## [What you should do]
Within the entries below, count the lines that hold the string "unimolecular" and give only that number.

## [Exercise materials]
Calculated properties

crystal; theory; remark; bond dissociation energy at 0 K [eV]
gas-phase dissociation AuMe(CO) → AuMe + CO; CCSD(T)//ωB97X-D3(BJ); not checked against measurements; 1.36
gas-phase dissociation SiF(OMe)2 → Si(OMe)2 + F; CCSD(T)//ωB97X-D3(BJ); not checked against measurements; 4.52
unimolecular decomposition of VO2Cl(g) to VO2(g) and Cl(g); B2GP-PLYP-D3(BJ)//ωB97X-D3(BJ); not checked against measurements; 4.82
unimolecular decomposition of SiHBr2(g) to SiHBr(g) and Br(g); r2SCAN-D4//ωB97X-D3(BJ); not checked against measurements; 3.00
gas-phase dissociation Mo(EtCp)(CO)(NO) → Mo(EtCp)(NO) + CO; r2SCAN-D4//ωB97X-D3(BJ); "not checked against measurements; the double hybrid and the other functionals disagree; a ground state's spin is unsure"; 2.36
gas-phase dissociation WO2(NEtMe)2 → WO2(NEtMe) + NEtMe; ωB97M-V//ωB97X-D3(BJ); not checked against measurements; 3.79
unimolecular decomposition of NbOCl2(g) to NbOCl(g) and Cl(g); CCSD(T)//ωB97X-D3(BJ); "not checked against measurements; some of this molecule's thresholds have a large triples correction"; 4.91
unimolecular decomposition of RhO(OH)2(g) to Rh(OH)2(g) and O(g); B2GP-PLYP-D3(BJ)//ωB97X-D3(BJ); not checked against measurements; 4.19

## [Result below]
4